Copy the lines word for word. Begin at the line that contains "[ML-predicted r²SCAN+rVV10] P-6m2" and end with the final line of the data.

----- Input -----

Estimated by a model fitted to DFT

[ML-predicted r²SCAN+rVV10] tetragonal Zr2Ni(110) with an AuCu3-type TmIn3(110) overlayer: ideal work of separation = 3 J m⁻²
[ML-predicted r²SCAN+rVV10] hexagonal Nb2AlC(10-10) with a fcc Pt(100) overlayer: ideal work of separation = 4.3 J m⁻²
[ML-predicted r²SCAN+rVV10] Fm-3m PaN(100) on Fm-3m KCl(100) (remark: this method failed a lab check: work of separation): ideal work of separation = 0.4 J m⁻²
[ML-predicted r²SCAN+rVV10] orthorhombic OsP2(001) with a hexagonal Ti(0001) overlayer (remark: this method failed a lab check: work of separation): ideal work of separation = 5.3 J m⁻²
[ML-predicted r²SCAN+rVV10] cubic PbSe(100) with a cubic MgPd(110) overlayer (remark: this method failed a lab check: work of separation): ideal work of separation = 1.1 J m⁻²
[ML-predicted r²SCAN+rVV10] I-4 ZnAl2Se4(001) on P21/c Ca3WO6(001): ideal work of separation = 1.6 J m⁻²
[ML-predicted r²SCAN+rVV10] P-6m2 MoP(10-10) on R3m MoS2(0001) (remark: this method failed a lab check: work of separation): ideal work of separation = 0.4 J m⁻²
[ML-predicted r²SCAN+rVV10] tetragonal AlGaAs2(001) [zincblende (100)] with a hexagonal Hf(10-11) overlayer (remark: this method failed a lab check: work of separation): ideal work of separation = 2.6 J m⁻²
[ML-predicted r²SCAN+rVV10] cubic CoSi(100) with a cubic FeRh(111) overlayer: ideal work of separation = 3.6 J m⁻²
[ML-predicted r²SCAN+rVV10] cubic KHgF3(110) with an orthorhombic PdSi(101) overlayer (remark: this method failed a lab check: work of separation): ideal work of separation = 1.6 J m⁻²
[ML-predicted r²SCAN+rVV10] Ibam SiSe2(110) on Cmcm AgCuS(110): ideal work of separation = 0.4 J m⁻²
[ML-predicted r²SCAN+rVV10] tetragonal ZrO2(101) with a rhombohedral YI3(0001) overlayer: ideal work of separation = 0.3 J m⁻²
[ML-predicted r²SCAN+rVV10] P63/mmc AuSn(0001) on Cmcm HfSi2(010): ideal work of separation = 3 J m⁻²
[ML-predicted r²SCAN+rVV10] tetragonal ZrAl3(101) with a hexagonal Ti(0001) overlayer: ideal work of separation = 3.8 J m⁻²
[ML-predicted r²SCAN+rVV10] L-Mg2NF(001) with an orthorhombic CrB(010) overlayer (remark: this method failed a lab check: work of separation): ideal work of separation = 3 J m⁻²
[ML-predicted r²SCAN+rVV10] I4/mmm In(101) on R-3m Ba2NF(01-12) (remark: this method failed a lab check: work of separation): ideal work of separation = 0.6 J m⁻²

-----

• Solution to this problem
[ML-predicted r²SCAN+rVV10] P-6m2 MoP(10-10) on R3m MoS2(0001) (remark: this method failed a lab check: work of separation): ideal work of separation = 0.4 J m⁻²
[ML-predicted r²SCAN+rVV10] tetragonal AlGaAs2(001) [zincblende (100)] with a hexagonal Hf(10-11) overlayer (remark: this method failed a lab check: work of separation): ideal work of separation = 2.6 J m⁻²
[ML-predicted r²SCAN+rVV10] cubic CoSi(100) with a cubic FeRh(111) overlayer: ideal work of separation = 3.6 J m⁻²
[ML-predicted r²SCAN+rVV10] cubic KHgF3(110) with an orthorhombic PdSi(101) overlayer (remark: this method failed a lab check: work of separation): ideal work of separation = 1.6 J m⁻²
[ML-predicted r²SCAN+rVV10] Ibam SiSe2(110) on Cmcm AgCuS(110): ideal work of separation = 0.4 J m⁻²
[ML-predicted r²SCAN+rVV10] tetragonal ZrO2(101) with a rhombohedral YI3(0001) overlayer: ideal work of separation = 0.3 J m⁻²
[ML-predicted r²SCAN+rVV10] P63/mmc AuSn(0001) on Cmcm HfSi2(010): ideal work of separation = 3 J m⁻²
[ML-predicted r²SCAN+rVV10] tetragonal ZrAl3(101) with a hexagonal Ti(0001) overlayer: ideal work of separation = 3.8 J m⁻²
[ML-predicted r²SCAN+rVV10] L-Mg2NF(001) with an orthorhombic CrB(010) overlayer (remark: this method failed a lab check: work of separation): ideal work of separation = 3 J m⁻²
[ML-predicted r²SCAN+rVV10] I4/mmm In(101) on R-3m Ba2NF(01-12) (remark: this method failed a lab check: work of separation): ideal work of separation = 0.6 J m⁻²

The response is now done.